WHAT TO WORK ON: After locating the line that contains "Li 1.571 6.543 14.223" in the records below, write out exactly that line and each line after it through the one that contains "O 3.357 9.042 14.728", and nothing else.

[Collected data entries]
Relaxed surfaces of N6HLi17 (P31m)

Miller indices refer to the conventional cell with roughly a = 6.1 Å, c = 6.2 Å. A slab's termination, or an adsorbate's site, needn't be the most stable one. Unless it was free, the lattice is the bulk crystal's, which may come from another functional.

A (11-21) slab (4 H, 68 Li and 24 N atoms), relaxed in r2SCAN with the first 40 atoms held:
96
Lattice="8.7972 0 0 -2.3717 8.4715 0 0 0 24.6574" pbc="T T F"
Li 0.317 2.022 10.212
Li 4.564 7.621 10.212
Li 3.192 2.094 10.269
Li 5.27 4.833 10.269
N 5.443 2.544 10.633
N -1.302 5.436 10.688
N 0.839 8.26 10.688
N 8.37 0.324 11.149
N 1.687 3.14 11.113
H 4.7 3.108 11.087
N 3.857 6.001 11.113
Li 0.123 6.579 11.425
Li 4.637 0.751 11.648
Li 1.752 0.895 11.58
Li 6.952 3.804 11.648
Li 6.036 6.543 11.58
Li 6.857 1.472 11.743
Li 3.111 4.313 12.059
Li 0.485 4.375 12.109
Li 2.343 6.825 12.109
Li 0.167 2.098 12.549
Li 4.451 7.745 12.549
Li 5.27 2.675 12.947
Li -2.092 8.259 12.923
Li 2.422 2.573 12.971
Li 4.601 5.446 12.971
Li -1.322 5.517 13.029
Li 0.757 8.257 13.029
N 5.353 0.388 13.447
N 7.495 3.212 13.447
N 0.929 5.968 13.392
H 0.187 6.531 13.846
N 1.715 0.953 13.872
N 3.857 3.747 13.909
N 5.97 6.563 13.872
Li 6.779 1.531 14.184
Li 3.894 1.495 14.339
Li 6.036 4.319 14.339
Li 0.123 4.175 14.407
Li 2.439 7.227 14.407
Li 4.423 0.943 7.187
Li 6.71 3.958 7.187
H -1.288 7.65 7.211
Li 3.474 4.037 7.332
Li 0.579 4.199 7.354
Li 2.538 6.782 7.354
Li 7.095 1.291 7.463
Li 1.192 1.487 7.507
Li 5.315 6.923 7.507
N 3.197 2.053 8.126
N 5.31 4.839 8.126
N -0.441 2.7 8.196
N -1.453 7.775 8.217
N 3.706 8.168 8.196
N 1.743 5.351 8.423
Li 0.186 6.532 8.74
Li 4.678 3.125 8.751
Li 2.592 0.378 8.894
Li 1.844 3.226 8.866
Li 3.816 5.826 8.866
Li 6.76 5.874 8.894
Li 8.215 0.442 9.014
Li 5.065 0.963 9.353
Li 6.863 3.334 9.353
Li 0.119 4.389 9.676
Li 2.231 7.174 9.676
Li 2.379 4.868 10.21
Li -1.331 7.682 10.156
Li 2.343 4.895 14.452
Li -1.34 7.689 14.718
Li 0.259 1.772 14.994
Li 4.789 7.744 14.994
Li 2.352 2.736 15.184
Li 4.425 5.469 15.184
Li 2.399 0.447 15.709
Li 5.216 0.471 15.732
Li 4.534 3.233 15.664
Li 7.378 3.322 15.732
Li 6.642 6.041 15.709
Li 0.682 6.155 15.709
N 0.922 3.66 16.258
N 3.149 6.597 16.258
N 7.59 0.915 16.401
N -0.669 7.18 16.546
N 3.843 1.566 16.562
N 5.954 4.349 16.562
H 6.825 1.496 16.786
Li 2.085 5.091 16.978
Li -2.096 8.262 17.112
Li -0.156 2.47 17.301
Li 2.41 2.527 17.348
Li 4.642 5.47 17.348
Li 4.005 7.956 17.301
Li -1.068 5.328 17.37
Li 1.007 8.063 17.37
Li 5.212 2.719 17.531

A (11-21) slab (4 H, 68 Li and 24 N atoms), relaxed in r2SCAN with the first 37 atoms held:
96
Lattice="8.7972 0 0 -2.3717 8.4715 0 0 0 25.0977" pbc="T T F"
Li 5.27 2.675 10.628
Li -2.092 8.259 10.604
Li 2.422 2.573 10.652
Li 4.601 5.446 10.652
Li -1.322 5.517 10.71
Li 0.757 8.257 10.71
N 5.353 0.388 11.128
N 7.495 3.212 11.128
N 0.929 5.968 11.073
H 0.187 6.531 11.527
N 1.715 0.953 11.553
N 3.857 3.747 11.589
N 5.97 6.563 11.553
Li 6.779 1.531 11.865
Li 3.894 1.495 12.02
Li 6.036 4.319 12.02
Li 0.123 4.175 12.088
Li 2.439 7.227 12.088
Li 2.343 4.895 12.183
Li 0.201 1.777 12.549
Li -1.403 7.737 12.499
Li 4.769 7.799 12.549
Li 2.309 2.697 12.989
Li 4.451 5.521 12.989
Li 2.459 0.398 13.412
Li 4.564 3.211 13.364
Li 6.706 5.996 13.412
Li 0.757 6.099 13.387
Li 5.334 0.469 13.469
Li 7.412 3.209 13.469
N 7.585 0.92 13.833
N 0.839 3.812 13.887
N 2.981 6.635 13.887
N 3.828 1.515 14.313
H 6.842 1.483 14.287
N 5.998 4.376 14.313
N -0.657 7.171 14.349
H 5.11 2.795 7.61
Li -0.04 4.38 7.642
Li 2.2 7.329 7.646
Li -0.924 7.374 7.646
Li 6.805 1.513 7.674
Li 0.558 1.738 7.793
Li 2.635 4.675 7.829
Li 4.904 7.467 7.794
Li 3.191 1.78 7.906
Li 5.573 4.917 7.906
N -1.324 5.506 8.491
N 0.766 8.262 8.49
N 5.393 2.584 8.58
N 1.67 3.113 8.618
N 3.878 6.026 8.619
N 8.192 0.46 8.75
Li 0.144 6.564 9.226
Li 4.646 0.759 9.321
Li 6.947 3.793 9.321
Li 1.734 0.804 9.35
Li 6.118 6.583 9.351
Li 3.684 3.878 9.469
Li 6.804 1.509 9.764
Li 0.699 4.399 9.837
Li 2.379 6.613 9.841
Li 0.113 2.166 10.126
Li 4.37 7.777 10.127
Li 2.303 4.902 14.676
Li -0.612 4.907 14.772
Li 4.615 7.555 14.842
Li 0.21 2.226 14.888
Li 1.259 7.931 14.85
Li 0.535 0.027 15.164
Li 5.272 2.661 15.192
Li 2.551 2.507 15.459
Li 4.589 5.175 15.554
Li 6.706 6.198 15.658
Li 2.905 6.907 15.997
Li 4.49 0.975 16.132
Li 0.098 6.619 16.07
Li 7.339 1.115 16.154
Li 6.685 3.871 16.183
Li 0.739 3.902 16.267
N 0.672 1.572 16.72
N 5.174 6.943 16.712
N 2.989 4.183 16.831
N -0.681 5.02 16.95
Li 2.262 0.344 17.049
N 5.947 2.119 16.971
N 1.507 7.721 17.014
H 2.28 4.859 17.167
Li 4.523 3.194 17.584
Li 6.151 8.445 17.555
Li 7.772 2.841 17.706
Li 3.883 5.939 17.733
Li 1.798 2.722 17.801
Li 6.612 5.849 17.787
Li 5.416 0.317 17.871
Li 0.663 6.197 17.991

A (2-1-11) slab (4 H, 68 Li and 24 N atoms), relaxed in r2SCAN with the first 39 atoms held:
96
Lattice="8.7972 0 0 2.3717 8.4715 0 0 0 24.623" pbc="T T F"
Li 1.963 1.489 10.221
Li 8.618 4.274 10.269
Li 6.439 7.147 10.269
H 9.443 7.163 10.282
Li 7.989 1.317 10.424
Li 3.422 7.339 10.424
N 5.583 2.01 10.681
N 3.441 4.834 10.681
N 10.186 7.726 10.736
N 9.295 2.631 11.152
N 7.153 5.426 11.188
N 5.04 8.242 11.152
Li 4.268 3.238 11.486
Li 7.052 3.125 11.58
Li 4.91 5.949 11.58
Li 6.237 0.462 11.71
Li 2.127 5.881 11.71
Li 8.628 6.544 11.992
Li 1.199 0.909 12.07
Li 4.051 0.914 12.074
Li 1.973 3.654 12.074
Li 8.637 4.327 12.549
Li 6.495 7.151 12.549
Li 10.361 7.859 12.818
H 2.788 2.115 13.042
Li 8.581 2.099 13.029
Li 6.476 4.912 12.981
Li 4.334 7.697 13.029
Li 5.564 2.291 13.183
Li 3.706 4.74 13.183
N 10.096 5.434 13.441
N 7.954 8.258 13.441
N 3.531 2.678 13.496
N 0.498 0.378 13.948
N 7.181 3.194 13.911
N 5.011 6.055 13.911
Li 8.782 6.661 14.246
Li 7.052 0.901 14.339
Li 2.768 6.548 14.339
Li 6.429 0.591 7.162
Li 2.302 6.032 7.162
H 5.602 4.249 7.288
Li 0.874 0.663 7.402
Li 3.763 0.838 7.402
Li 1.822 3.397 7.402
Li 7.838 3.631 7.529
Li 5.61 6.569 7.529
Li 8.509 6.454 7.612
N 7.796 1.439 8.164
N 3.488 7.12 8.164
N 5.85 4.437 8.266
N 9.472 4.796 8.252
N 7.172 7.828 8.252
N 2.572 1.951 8.454
Li 10.784 8.18 8.786
Li 9.263 2.443 8.912
Li 4.155 3.152 8.912
Li 4.85 8.262 8.912
Li 6.434 2.555 8.95
Li 4.195 5.507 8.95
Li 7.325 5.556 9.073
Li 6.228 0.298 9.351
Li 1.966 5.917 9.351
Li 4.139 0.992 9.706
Li 2.071 3.718 9.706
Li 5.719 4.338 10.18
Li 4.187 0.778 14.446
Li 1.878 3.822 14.446
Li 5.679 4.308 14.797
Li 1.883 1.428 14.912
Li 8.422 4.398 14.874
Li 6.506 6.924 14.874
Li 8.575 2.14 15.229
Li 4.372 7.681 15.229
Li 3.745 2.84 15.412
Li 10.146 5.655 15.737
Li 8.181 8.246 15.737
Li 11.004 8.346 15.717
Li 6.509 2.713 15.88
Li 4.368 5.536 15.88
N 3.399 0.288 16.302
N 1.193 3.196 16.302
N 8.193 6.214 16.283
H 7.37 5.59 16.392
N 7.138 0.952 16.504
N 2.841 6.617 16.504
N 4.866 3.691 16.6
Li 5.153 1.614 17.131
Li 2.498 1.895 17.117
Li 2.943 4.527 17.131
Li 9.006 4.576 17.265
Li 6.834 7.439 17.265
Li 9.882 7.496 17.317
Li 8.526 1.924 17.404
Li 4.151 7.692 17.404
Li 5.606 4.252 18.128

A (21-30) slab (6 H, 102 Li and 36 N atoms), relaxed in r2SCAN with the first 57 atoms held:
144
Lattice="6.3013 0 0 0 16.2417 0 0 0 27.4094" pbc="T T F"
Li 4.716 4.227 11.73
N 4.695 9.642 11.698
Li 0.41 9.725 11.727
N 1.493 15.082 11.707
Li 3.544 15.082 11.707
Li 5.757 15.082 11.707
Li 1.571 4.129 11.815
Li 2.727 9.924 11.796
Li 2.727 6.136 12.111
Li 1.571 0.742 12.214
Li 4.716 0.767 12.342
Li 0.41 6.176 12.317
N 4.695 6.192 12.403
H 0.581 11.601 12.377
N 1.618 11.601 12.377
Li 4.663 11.601 12.377
N 4.695 2.727 13.029
N 1.493 8.121 13.047
Li 3.544 8.121 13.047
Li 5.757 8.121 13.047
Li 0.41 2.661 13.086
Li 4.716 13.568 13.058
Li 1.571 13.691 13.101
Li 2.727 2.502 13.224
N 1.493 4.64 13.716
Li 3.544 4.64 13.716
Li 5.757 4.64 13.716
Li 4.716 10.028 13.74
N 4.695 15.443 13.708
Li 0.41 15.526 13.736
Li 1.571 9.929 13.825
Li 2.727 15.724 13.805
Li 2.727 11.937 14.12
Li 1.571 6.543 14.223
Li 0.41 11.976 14.326
H 0.581 1.16 14.386
N 1.618 1.16 14.386
Li 4.663 1.16 14.386
Li 4.716 6.567 14.351
N 4.695 11.993 14.413
N 4.695 8.528 15.038
Li 4.716 3.127 15.068
Li 1.571 3.25 15.11
Li 0.41 8.462 15.096
N 1.493 13.921 15.056
Li 3.544 13.921 15.056
Li 5.757 13.921 15.056
Li 2.727 8.303 15.233
N 4.695 5.002 15.717
Li 0.41 5.085 15.746
N 1.493 10.441 15.726
Li 3.544 10.441 15.726
Li 5.757 10.441 15.726
Li 4.716 15.828 15.749
Li 2.727 5.283 15.814
Li 1.571 15.73 15.834
Li 2.727 1.496 16.129
Li 4.501 14.642 5.947
Li 4.629 12.147 7.091
H 1.732 0.106 7.518
Li 4.579 8.865 7.719
N 4.599 14.163 7.718
Li 2.452 13.91 7.752
Li 6.246 15.308 7.819
Li 4.902 5.463 8.347
Li 0.348 10.512 8.355
N 4.672 10.747 8.414
Li 2.68 11.004 8.352
Li 3.725 15.956 8.356
N 1.658 16.117 8.52
Li 6.144 12.858 8.659
Li 0.413 7.702 8.861
Li 1.593 1.828 8.967
Li 4.749 2.131 9.001

O 1.984 8.076 9.782
O 6.504 3.267 11.135
O 7.127 8.551 11.116
O 6.141 0.665 11.182
O 6.753 5.92 11.214
O 3.559 3.926 11.293
O 4.162 9.203 11.284
Hf 0.704 1.648 11.473
Zr 1.319 6.922 11.483
Hf 4.629 2.103 11.657
Zr 5.242 7.364 11.666
O 2.733 1.363 11.794
O 3.349 6.615 11.812
O 1.386 5.201 12.715
O 1.992 10.504 12.697
Zr 7.409 9.755 12.843
Hf 6.8 4.461 12.852
Hf 3.414 4.916 13.036
Zr 4.022 10.197 13.026
O 0.559 2.638 13.216
O 1.179 7.916 13.225
O 4.676 0.645 13.295
O 5.287 5.9 13.327
O 4.924 3.297 13.374
O 5.525 8.568 13.393
O 2.769 3.767 14.722
O 3.357 9.042 14.728
O 3.138 6.394 14.831
O 2.542 1.096 14.86
O 7.064 4.353 14.912
O 7.69 9.63 14.911
Zr 4.351 2.17 15.179
Hf 4.956 7.44 15.167
Zr 0.968 2.565 15.323
Hf 1.572 7.852 15.316
O 6.366 1.769 15.408
O 6.971 7.073 15.404
Zr 3.083 4.924 16.421
Hf 3.689 10.18 16.414
Hf 6.476 0.105 16.535
Zr 7.084 5.391 16.546
O 4.433 0.477 16.613
O 5.029 5.788 16.585
O 4.162 3.261 16.796
O 4.757 8.527 16.779
O 0.972 1.08 16.875
O 1.213 3.88 16.924
O 1.583 6.38 16.861
O 1.825 9.156 16.917

A (112) slab (12 Hf, 48 O and 12 Zr atoms), relaxed in r2SCAN:
72
Lattice="7.3102 0 0 -1.2224 10.5545 0 0 0 24.5056" pbc="T T F"
O 6.644 1.117 7.582
O 6.425 3.914 7.637
O 6.068 6.401 7.594
O 5.806 9.179 7.64
O 2.292 1.753 7.722
O 1.682 7.008 7.718
O 2.538 4.501 7.93
O 1.979 9.784 7.886
Zr 4.604 4.897 7.952
Hf 4.011 10.159 7.982
Zr 1.236 0.09 8.069
Hf 0.594 5.358 8.11
O 4.487 3.218 9.092
O 3.904 8.492 9.111
Zr 6.404 2.426 9.184
Hf 5.81 7.71 9.19
Hf 2.478 2.844 9.345
Zr 1.883 8.097 9.325
O 5.209 0.634 9.608
O 4.598 5.935 9.584
O 0.066 9.164 9.649
O 0.667 3.899 9.676
O 0.904 1.243 9.776
O 0.277 6.502 9.79
O 3.069 1.714 11.119
O 2.434 6.97 11.129
O 2.808 4.357 11.187
O 2.207 9.649 11.206
O 6 2.353 11.291
O 5.411 7.645 11.283
Zr 1.546 0.085 11.473
Hf 0.942 5.354 11.481
Hf 4.93 0.531 11.663
Zr 4.331 5.805 11.656
O 6.23 5.061 11.797
O 5.598 10.338 11.805
O 0.883 3.648 12.7
O 0.251 8.926 12.708
Hf 2.774 2.901 12.843
Zr 2.15 8.182 12.85
Zr 6.157 3.347 13.033
Hf 5.539 8.633 13.025
O 1.703 1.079 13.214
O 1.07 6.342 13.222
O 4.274 4.338 13.299
O 3.673 9.63 13.319
O 4.635 1.718 13.386
O 4.047 7.017 13.376
O 6.799 2.19 14.729
O 6.205 7.485 14.716
O 5.814 10.088 14.829
O 2.494 2.798 14.898
O 6.415 4.823 14.857
O 1.884 8.052 14.922
Hf 5.226 0.588 15.16
Zr 4.598 5.89 15.181
Zr 1.3 1.006 15.321
Hf 0.671 6.277 15.315
O 3.217 0.215 15.414
O 2.577 5.495 15.394
Zr 6.468 3.342 16.437
Hf 5.887 8.629 16.395
Hf 2.47 3.828 16.524
O 4.502 4.203 16.62
Zr 1.877 9.09 16.553
O 3.943 9.486 16.576
O 5.411 1.679 16.784
O 4.799 6.979 16.787
O 1.059 2.316 16.923
O 0.675 4.808 16.866
O 0.414 7.586 16.912
O 0.056 10.073 16.868

A (120) slab (16 Hf, 64 O and 16 Zr atoms), relaxed in r2SCAN:
96
Lattice="7.31 0 0 2.8963 11.5967 0 0 0 30.6124" pbc="T T F"
O 4.03 1.267 7.731
O 0.34 1.101 8.206
O 6.187 3.507 8.408
Hf 2.294 1.577 8.63
Hf 5.788 1.623 8.781
O 1.814 3.57 9.182
O 3.277 9.249 9.392
O 6.834 9.212 9.742
O 2.363 0.096 9.984
Zr 7.1 4.17 10.006
O 3.846 2.191 10.09
Zr 8.821 9.654 10.231
Zr 5.012 9.708 10.4
O 5.477 0.09 10.486
O 5.123 4.72 10.567
O 6.718 2.311 10.661
Zr 3.19 4.064 10.672
O 7.113 6.171 10.908
O 3.2 6.028 11.471
Hf 3.518 0.869 11.649
O 1.338 4.269 11.674
O 8.886 8.33 11.721
O 3.049 10.493 11.671
Hf 5.276 6.334 11.864
Hf 6.936 0.862 12.091
O 4.739 8.349 12.094
O 6.125 10.508 12.15
O 1.631 1.363 12.273
Hf 8.649 6.356 12.317
O 3.538 3.017 12.51
O 5.05 0.958 13.097
O 6.778 7.2 13.35
Zr 2.8 9.204 13.296
O 6.957 2.603 13.385
O 5.367 5.089 13.392
Zr 1.619 3.154 13.527
Zr 6.229 9.219 13.708
O 2.527 7.208 13.881
Zr 5.087 3.104 13.97
O 8.243 9.647 14.011
O 8.338 5.156 14.086
O 2.837 11.341 14.106
O 4.363 9.325 14.72
O 6.263 11.004 14.904
O 1.844 1.782 15.022
O 3.171 3.973 14.965
Hf 6.475 5.99 15.062
Hf 8.273 11.452 15.12
Hf 2.581 5.964 15.493
O 4.786 1.845 15.648
O 6.114 4.037 15.59
Hf 4.379 11.425 15.551
O 4.591 6.411 15.709
O 6.491 8.091 15.893
O 6.93 0.663 16.526
O 8.017 6.075 16.506
Zr 2.871 2.715 16.642
O 2.611 7.768 16.601
O 8.327 10.207 16.731
Zr 4.625 8.197 16.904
Zr 6.339 2.664 17.085
O 2.591 0.73 17.22
O 1.001 3.216 17.227
Zr 8.054 8.211 17.316
O 4.076 10.216 17.263
O 2.908 4.861 17.515
O 4.42 2.802 18.103
O 6.327 4.456 18.34
Hf 9.515 11.059 18.295
Hf 8.332 4.957 18.521
O 4.73 6.908 18.462
O 6.116 9.067 18.518
Hf 5.578 11.081 18.748
O 6.62 1.55 18.939
O 7.805 6.923 18.941
O 9.278 9.085 18.891
Hf 4.44 4.95 18.964
O 7.654 11.388 19.142
O 3.742 11.245 19.704
Zr 4.768 1.754 19.94
O 2.835 1.099 20.045
O 1.24 3.508 19.951
O 2.481 5.728 20.126
Zr 5.842 7.707 20.212
Zr 2.033 7.762 20.381
O 4.112 3.628 20.522
Zr 0.858 1.649 20.606
O 5.595 5.723 20.628
O 4.02 8.203 20.87
O 7.577 8.166 21.22
O 6.144 2.249 21.431
Hf 2.17 4.196 21.831
Hf 5.664 4.241 21.983
O 1.771 2.311 22.204
O 7.617 4.718 22.407
O 3.928 4.552 22.881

WRITTEN SOLUTION:
Li 1.571 6.543 14.223
Li 0.41 11.976 14.326
H 0.581 1.16 14.386
N 1.618 1.16 14.386
Li 4.663 1.16 14.386
Li 4.716 6.567 14.351
N 4.695 11.993 14.413
N 4.695 8.528 15.038
Li 4.716 3.127 15.068
Li 1.571 3.25 15.11
Li 0.41 8.462 15.096
N 1.493 13.921 15.056
Li 3.544 13.921 15.056
Li 5.757 13.921 15.056
Li 2.727 8.303 15.233
N 4.695 5.002 15.717
Li 0.41 5.085 15.746
N 1.493 10.441 15.726
Li 3.544 10.441 15.726
Li 5.757 10.441 15.726
Li 4.716 15.828 15.749
Li 2.727 5.283 15.814
Li 1.571 15.73 15.834
Li 2.727 1.496 16.129
Li 4.501 14.642 5.947
Li 4.629 12.147 7.091
H 1.732 0.106 7.518
Li 4.579 8.865 7.719
N 4.599 14.163 7.718
Li 2.452 13.91 7.752
Li 6.246 15.308 7.819
Li 4.902 5.463 8.347
Li 0.348 10.512 8.355
N 4.672 10.747 8.414
Li 2.68 11.004 8.352
Li 3.725 15.956 8.356
N 1.658 16.117 8.52
Li 6.144 12.858 8.659
Li 0.413 7.702 8.861
Li 1.593 1.828 8.967
Li 4.749 2.131 9.001

O 1.984 8.076 9.782
O 6.504 3.267 11.135
O 7.127 8.551 11.116
O 6.141 0.665 11.182
O 6.753 5.92 11.214
O 3.559 3.926 11.293
O 4.162 9.203 11.284
Hf 0.704 1.648 11.473
Zr 1.319 6.922 11.483
Hf 4.629 2.103 11.657
Zr 5.242 7.364 11.666
O 2.733 1.363 11.794
O 3.349 6.615 11.812
O 1.386 5.201 12.715
O 1.992 10.504 12.697
Zr 7.409 9.755 12.843
Hf 6.8 4.461 12.852
Hf 3.414 4.916 13.036
Zr 4.022 10.197 13.026
O 0.559 2.638 13.216
O 1.179 7.916 13.225
O 4.676 0.645 13.295
O 5.287 5.9 13.327
O 4.924 3.297 13.374
O 5.525 8.568 13.393
O 2.769 3.767 14.722
O 3.357 9.042 14.728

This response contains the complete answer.